Exactly as shown below, retype every line of the data.

DATA EXTRACTS =
+---+

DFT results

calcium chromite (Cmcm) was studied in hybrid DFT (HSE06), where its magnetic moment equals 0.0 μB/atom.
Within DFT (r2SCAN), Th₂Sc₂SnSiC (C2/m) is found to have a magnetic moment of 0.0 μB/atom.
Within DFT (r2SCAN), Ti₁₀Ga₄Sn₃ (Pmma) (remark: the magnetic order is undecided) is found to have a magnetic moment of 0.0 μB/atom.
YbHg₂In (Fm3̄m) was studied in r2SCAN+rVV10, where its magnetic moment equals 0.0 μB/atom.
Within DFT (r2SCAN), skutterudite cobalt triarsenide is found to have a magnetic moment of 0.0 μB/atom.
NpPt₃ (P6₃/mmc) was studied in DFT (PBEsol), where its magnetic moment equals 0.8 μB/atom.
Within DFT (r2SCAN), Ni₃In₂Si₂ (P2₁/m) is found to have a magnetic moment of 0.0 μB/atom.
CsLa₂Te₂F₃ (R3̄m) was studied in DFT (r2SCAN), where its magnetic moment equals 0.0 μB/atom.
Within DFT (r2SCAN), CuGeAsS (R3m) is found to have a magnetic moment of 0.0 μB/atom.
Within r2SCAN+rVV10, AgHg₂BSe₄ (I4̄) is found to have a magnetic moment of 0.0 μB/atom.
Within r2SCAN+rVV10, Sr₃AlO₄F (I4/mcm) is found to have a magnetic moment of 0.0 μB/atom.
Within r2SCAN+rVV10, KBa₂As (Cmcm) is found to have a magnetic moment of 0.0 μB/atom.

+---+

SOLUTION TO THE PROBLEM =
DFT results

calcium chromite (Cmcm) was studied in hybrid DFT (HSE06), where its magnetic moment equals 0.0 μB/atom.
Within DFT (r2SCAN), Th₂Sc₂SnSiC (C2/m) is found to have a magnetic moment of 0.0 μB/atom.
Within DFT (r2SCAN), Ti₁₀Ga₄Sn₃ (Pmma) (remark: the magnetic order is undecided) is found to have a magnetic moment of 0.0 μB/atom.
YbHg₂In (Fm3̄m) was studied in r2SCAN+rVV10, where its magnetic moment equals 0.0 μB/atom.
Within DFT (r2SCAN), skutterudite cobalt triarsenide is found to have a magnetic moment of 0.0 μB/atom.
NpPt₃ (P6₃/mmc) was studied in DFT (PBEsol), where its magnetic moment equals 0.8 μB/atom.
Within DFT (r2SCAN), Ni₃In₂Si₂ (P2₁/m) is found to have a magnetic moment of 0.0 μB/atom.
CsLa₂Te₂F₃ (R3̄m) was studied in DFT (r2SCAN), where its magnetic moment equals 0.0 μB/atom.
Within DFT (r2SCAN), CuGeAsS (R3m) is found to have a magnetic moment of 0.0 μB/atom.
Within r2SCAN+rVV10, AgHg₂BSe₄ (I4̄) is found to have a magnetic moment of 0.0 μB/atom.
Within r2SCAN+rVV10, Sr₃AlO₄F (I4/mcm) is found to have a magnetic moment of 0.0 μB/atom.
Within r2SCAN+rVV10, KBa₂As (Cmcm) is found to have a magnetic moment of 0.0 μB/atom.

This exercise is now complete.